_Directions for this task_: Return every record below exactly.
====== Input records
Computed values

1. α-cristobalite SiO2(101) with 4.9 single silanols per nm², band of the Si-O stretch of OH bonded to Si (the lower in wavenumber of 2 such; one mode per cell) at the reacting site after the step O-SiH2I* + H2O → O-SiH2(OH)* + HI (earlier: SiH2I2 binds at O-H and loses I as HI), 1.6 nm² cell: r2SCAN+rVV10 (remark: such values missed their lab check in r2SCAN+rVV10; the product may have lower forms) harmonic frequency 871 1/cm
2. otherwise hydrogen-terminated Si(110) surface, band of the bend of SiH bonded to Ge and two Si (2 modes per cell) at the reacting site after the step Cl* + H* → HCl(g) (at two bonded surface atoms (Ge-Cl and Ge-H)), 1.3 nm² surface cell: rev-vdW-DF2 (remark: the product may have lower forms) intensity-weighted band center in the harmonic approximation 590 1/cm
3. gaseous MnO3⁺, triplet, rearranged, cation of: manganese trioxide: ωB97X-D3(BJ) harmonic wave number ν̃ of vibration 1 of 6 in order of increasing energy 103 1/cm, harmonic wave number ν̃ of vibration 2 of 6 in order of increasing energy 163 1/cm, harmonic wave number ν̃ of vibration 3 of 6 in order of increasing energy 253 1/cm, harmonic wave number ν̃ of vibration 4 of 6 in order of increasing energy 427 1/cm, harmonic wave number ν̃ of vibration 5 of 6 in order of increasing energy 878 1/cm, harmonic wave number ν̃ of vibration 6 of 6 in order of increasing energy 1400 1/cm
4. hydroxylated bixbyite In2O3(111), with 3.4 bridging OH per nm², band of the bend of OH bonded to three In (the higher in wavenumber of 2 such; one mode per cell) at the reacting site after the step O-H* + MoO2Cl2 → O-MoO2Cl* + HCl, 1.8 nm² cell: GGA-PBEsol (remark: such values missed their lab check in r2SCAN+rVV10; noisy force constants; the product may have lower forms) harmonic frequency 664 1/cm
5. zinc oxide (ZnO), H_i–Cu_Zn, charge 0, Cs symmetry, local vibrational mode: the highest of 4, mainly a stretch of O-H: RPBE at r2SCAN's lattice harmonic vibrational frequency 3237 1/cm
6. aluminum nitride (AlN), point defect H_i, charge +1, C3v symmetry, local vibrational mode: the only one, mainly a stretch of N-H: HSE06 at r2SCAN's lattice harmonic vibrational frequency 3638 1/cm
7. germanium (Ge), point defect B_Ge, at the measured lattice, charge -1, Td symmetry, local vibrational mode: the only one, 3-fold degenerate: r²SCAN harmonic vibrational frequency 533 1/cm, harmonic mode frequency ω (64-site supercell, Brillouin zone sampled at one point) 548 1/cm, harmonic LVM frequency for ¹⁰B instead of ¹¹B at the defect B site 557 1/cm
8. β-silicon nitride, Si_N–Hf_Si, charge +4, Cs symmetry, local vibrational mode: the 2nd highest of 4 found about its light atoms, mostly of atoms other than the defect's Si, in a phonon gap: RPBE at r2SCAN's lattice (remark: its lab check passed, but had no case like this; further local modes may be missing) harmonic vibrational frequency 799 1/cm
9. 4H-silicon carbide (space group No. 186), H_i–B_C, 4H polytype, charge 0, Cs symmetry, local vibrational mode: the highest of 2, mainly a stretch of B-H: PBEsol at r2SCAN's lattice harmonic vibrational frequency 2433 1/cm
10. gaseous SFCl⁺, doublet, cation of: chlorofluorosulfur: ωB97X-D3(BJ) harmonic wave number ν̃ of vibration 1 of 3 in order of increasing energy 327 1/cm, harmonic wave number ν̃ of vibration 2 of 3 in order of increasing energy 681 1/cm, harmonic wave number ν̃ of vibration 3 of 3 in order of increasing energy 957 1/cm
11. hydroxylated α-Al2O3(0001), with 15.3 bridging OH per nm², band of the O-H stretch of hydrogen-bonded OH bonded to two Al (the highest in wavenumber of 4 such; one mode per cell) at the reacting site before the step O-H* + O-MoF5* → (O)2MoF4* + HF (earlier: MoF6 binds at O-H and loses F as HF), 1.4 nm² cell: r2SCAN+rVV10 (remark: such values missed their lab check in r2SCAN+rVV10) harmonic frequency 3826 1/cm, vibrational wavenumber in the harmonic approximation with hydrogen exchanged for deuterium 2787 1/cm
12. gaseous SnH3⁺, singlet, cation of: tin trihydride: ωB97X-D3(BJ) harmonic wave number ν̃ of vibration 1 of 6 in order of increasing energy 689 1/cm, harmonic wave number ν̃ of vibration 2 of 6 in order of increasing energy 698 1/cm, harmonic wave number ν̃ of vibration 3 of 6 in order of increasing energy 698 1/cm, harmonic wave number ν̃ of vibration 4 of 6 in order of increasing energy 2067 1/cm, harmonic wave number ν̃ of vibration 5 of 6 in order of increasing energy 2103 1/cm, harmonic wave number ν̃ of vibration 6 of 6 in order of increasing energy 2103 1/cm
13. baddeleyite-type hafnium oxide, point defect B_i, charge +3, C1 symmetry, local vibrational mode: the 3rd highest of 3, mostly of atoms other than the defect's B: RPBE at r2SCAN's lattice (remark: its lab check passed, but had no case like this; the structure may be metastable in r2SCAN; may lie within the host's longitudinal optical band) harmonic vibrational frequency 846 1/cm
14. ordered Hf0.5Zr0.5O2 (space group No. 7), N_O–Ga_Hf, polar orthorhombic phase, Hf and Zr in alternate (001) planes, charge +2, at a 4-fold site of O, C1 symmetry, local vibrational mode: the only one: PBEsol at r2SCAN's lattice (remark: its lab check passed, but had no case like this) harmonic vibrational frequency 940 1/cm
15. Si2N2O (space group Cmc21), N on O's site, charge -1, Cs symmetry, local vibrational mode: the 2nd highest of 2, in a phonon gap: r²SCAN (remark: its lab check passed, but had no case like this; may lie within the host's longitudinal optical band) harmonic vibrational frequency 800 1/cm, harmonic wavenumber after ¹⁴N → ¹⁵N isotopic substitution at the defect N atom 796 1/cm
16. gaseous NCl3⁻, doublet, much stretched, anion of: nitrogen trichloride: ωB97X-D3(BJ) harmonic wave number ν̃ of vibration 1 of 6 in order of increasing energy 86 1/cm, harmonic wave number ν̃ of vibration 2 of 6 in order of increasing energy 105 1/cm, harmonic wave number ν̃ of vibration 3 of 6 in order of increasing energy 164 1/cm, harmonic wave number ν̃ of vibration 4 of 6 in order of increasing energy 325 1/cm, harmonic wave number ν̃ of vibration 5 of 6 in order of increasing energy 659 1/cm, harmonic wave number ν̃ of vibration 6 of 6 in order of increasing energy 713 1/cm
17. gaseous BH2⁺, singlet, cation of: boron dihydride: ωB97X-D3(BJ) harmonic wave number ν̃ of vibration 1 of 4 in order of increasing energy 996 1/cm, harmonic wave number ν̃ of vibration 2 of 4 in order of increasing energy 996 1/cm, harmonic wave number ν̃ of vibration 3 of 4 in order of increasing energy 2677 1/cm, harmonic wave number ν̃ of vibration 4 of 4 in order of increasing energy 2963 1/cm
18. IGZO (InGaZnO4) (space group No. 10), O_i–H_i, Ga and Zn ordered in rows, charge -1, C1 but nearly Cs symmetry, local vibrational mode: the 3rd highest of 4 found about its light atoms: HSE06 at r2SCAN's lattice (remark: its lab check passed, but had no case like this; the defect has a further local mode, which wasn't calculated) harmonic vibrational frequency 809 1/cm
19. gaseous BI2, name: boron diiodide: ωB97X-D3(BJ) harmonic wave number ν̃ of vibration 1 of 3 in order of increasing energy 119 1/cm, harmonic wave number ν̃ of vibration 2 of 3 in order of increasing energy 468 1/cm, harmonic wave number ν̃ of vibration 3 of 3 in order of increasing energy 793 1/cm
============
_Answer area_:
Computed values

1. α-cristobalite SiO2(101) with 4.9 single silanols per nm², band of the Si-O stretch of OH bonded to Si (the lower in wavenumber of 2 such; one mode per cell) at the reacting site after the step O-SiH2I* + H2O → O-SiH2(OH)* + HI (earlier: SiH2I2 binds at O-H and loses I as HI), 1.6 nm² cell: r2SCAN+rVV10 (remark: such values missed their lab check in r2SCAN+rVV10; the product may have lower forms) harmonic frequency 871 1/cm
2. otherwise hydrogen-terminated Si(110) surface, band of the bend of SiH bonded to Ge and two Si (2 modes per cell) at the reacting site after the step Cl* + H* → HCl(g) (at two bonded surface atoms (Ge-Cl and Ge-H)), 1.3 nm² surface cell: rev-vdW-DF2 (remark: the product may have lower forms) intensity-weighted band center in the harmonic approximation 590 1/cm
3. gaseous MnO3⁺, triplet, rearranged, cation of: manganese trioxide: ωB97X-D3(BJ) harmonic wave number ν̃ of vibration 1 of 6 in order of increasing energy 103 1/cm, harmonic wave number ν̃ of vibration 2 of 6 in order of increasing energy 163 1/cm, harmonic wave number ν̃ of vibration 3 of 6 in order of increasing energy 253 1/cm, harmonic wave number ν̃ of vibration 4 of 6 in order of increasing energy 427 1/cm, harmonic wave number ν̃ of vibration 5 of 6 in order of increasing energy 878 1/cm, harmonic wave number ν̃ of vibration 6 of 6 in order of increasing energy 1400 1/cm
4. hydroxylated bixbyite In2O3(111), with 3.4 bridging OH per nm², band of the bend of OH bonded to three In (the higher in wavenumber of 2 such; one mode per cell) at the reacting site after the step O-H* + MoO2Cl2 → O-MoO2Cl* + HCl, 1.8 nm² cell: GGA-PBEsol (remark: such values missed their lab check in r2SCAN+rVV10; noisy force constants; the product may have lower forms) harmonic frequency 664 1/cm
5. zinc oxide (ZnO), H_i–Cu_Zn, charge 0, Cs symmetry, local vibrational mode: the highest of 4, mainly a stretch of O-H: RPBE at r2SCAN's lattice harmonic vibrational frequency 3237 1/cm
6. aluminum nitride (AlN), point defect H_i, charge +1, C3v symmetry, local vibrational mode: the only one, mainly a stretch of N-H: HSE06 at r2SCAN's lattice harmonic vibrational frequency 3638 1/cm
7. germanium (Ge), point defect B_Ge, at the measured lattice, charge -1, Td symmetry, local vibrational mode: the only one, 3-fold degenerate: r²SCAN harmonic vibrational frequency 533 1/cm, harmonic mode frequency ω (64-site supercell, Brillouin zone sampled at one point) 548 1/cm, harmonic LVM frequency for ¹⁰B instead of ¹¹B at the defect B site 557 1/cm
8. β-silicon nitride, Si_N–Hf_Si, charge +4, Cs symmetry, local vibrational mode: the 2nd highest of 4 found about its light atoms, mostly of atoms other than the defect's Si, in a phonon gap: RPBE at r2SCAN's lattice (remark: its lab check passed, but had no case like this; further local modes may be missing) harmonic vibrational frequency 799 1/cm
9. 4H-silicon carbide (space group No. 186), H_i–B_C, 4H polytype, charge 0, Cs symmetry, local vibrational mode: the highest of 2, mainly a stretch of B-H: PBEsol at r2SCAN's lattice harmonic vibrational frequency 2433 1/cm
10. gaseous SFCl⁺, doublet, cation of: chlorofluorosulfur: ωB97X-D3(BJ) harmonic wave number ν̃ of vibration 1 of 3 in order of increasing energy 327 1/cm, harmonic wave number ν̃ of vibration 2 of 3 in order of increasing energy 681 1/cm, harmonic wave number ν̃ of vibration 3 of 3 in order of increasing energy 957 1/cm
11. hydroxylated α-Al2O3(0001), with 15.3 bridging OH per nm², band of the O-H stretch of hydrogen-bonded OH bonded to two Al (the highest in wavenumber of 4 such; one mode per cell) at the reacting site before the step O-H* + O-MoF5* → (O)2MoF4* + HF (earlier: MoF6 binds at O-H and loses F as HF), 1.4 nm² cell: r2SCAN+rVV10 (remark: such values missed their lab check in r2SCAN+rVV10) harmonic frequency 3826 1/cm, vibrational wavenumber in the harmonic approximation with hydrogen exchanged for deuterium 2787 1/cm
12. gaseous SnH3⁺, singlet, cation of: tin trihydride: ωB97X-D3(BJ) harmonic wave number ν̃ of vibration 1 of 6 in order of increasing energy 689 1/cm, harmonic wave number ν̃ of vibration 2 of 6 in order of increasing energy 698 1/cm, harmonic wave number ν̃ of vibration 3 of 6 in order of increasing energy 698 1/cm, harmonic wave number ν̃ of vibration 4 of 6 in order of increasing energy 2067 1/cm, harmonic wave number ν̃ of vibration 5 of 6 in order of increasing energy 2103 1/cm, harmonic wave number ν̃ of vibration 6 of 6 in order of increasing energy 2103 1/cm
13. baddeleyite-type hafnium oxide, point defect B_i, charge +3, C1 symmetry, local vibrational mode: the 3rd highest of 3, mostly of atoms other than the defect's B: RPBE at r2SCAN's lattice (remark: its lab check passed, but had no case like this; the structure may be metastable in r2SCAN; may lie within the host's longitudinal optical band) harmonic vibrational frequency 846 1/cm
14. ordered Hf0.5Zr0.5O2 (space group No. 7), N_O–Ga_Hf, polar orthorhombic phase, Hf and Zr in alternate (001) planes, charge +2, at a 4-fold site of O, C1 symmetry, local vibrational mode: the only one: PBEsol at r2SCAN's lattice (remark: its lab check passed, but had no case like this) harmonic vibrational frequency 940 1/cm
15. Si2N2O (space group Cmc21), N on O's site, charge -1, Cs symmetry, local vibrational mode: the 2nd highest of 2, in a phonon gap: r²SCAN (remark: its lab check passed, but had no case like this; may lie within the host's longitudinal optical band) harmonic vibrational frequency 800 1/cm, harmonic wavenumber after ¹⁴N → ¹⁵N isotopic substitution at the defect N atom 796 1/cm
16. gaseous NCl3⁻, doublet, much stretched, anion of: nitrogen trichloride: ωB97X-D3(BJ) harmonic wave number ν̃ of vibration 1 of 6 in order of increasing energy 86 1/cm, harmonic wave number ν̃ of vibration 2 of 6 in order of increasing energy 105 1/cm, harmonic wave number ν̃ of vibration 3 of 6 in order of increasing energy 164 1/cm, harmonic wave number ν̃ of vibration 4 of 6 in order of increasing energy 325 1/cm, harmonic wave number ν̃ of vibration 5 of 6 in order of increasing energy 659 1/cm, harmonic wave number ν̃ of vibration 6 of 6 in order of increasing energy 713 1/cm
17. gaseous BH2⁺, singlet, cation of: boron dihydride: ωB97X-D3(BJ) harmonic wave number ν̃ of vibration 1 of 4 in order of increasing energy 996 1/cm, harmonic wave number ν̃ of vibration 2 of 4 in order of increasing energy 996 1/cm, harmonic wave number ν̃ of vibration 3 of 4 in order of increasing energy 2677 1/cm, harmonic wave number ν̃ of vibration 4 of 4 in order of increasing energy 2963 1/cm
18. IGZO (InGaZnO4) (space group No. 10), O_i–H_i, Ga and Zn ordered in rows, charge -1, C1 but nearly Cs symmetry, local vibrational mode: the 3rd highest of 4 found about its light atoms: HSE06 at r2SCAN's lattice (remark: its lab check passed, but had no case like this; the defect has a further local mode, which wasn't calculated) harmonic vibrational frequency 809 1/cm
19. gaseous BI2, name: boron diiodide: ωB97X-D3(BJ) harmonic wave number ν̃ of vibration 1 of 3 in order of increasing energy 119 1/cm, harmonic wave number ν̃ of vibration 2 of 3 in order of increasing energy 468 1/cm, harmonic wave number ν̃ of vibration 3 of 3 in order of increasing energy 793 1/cm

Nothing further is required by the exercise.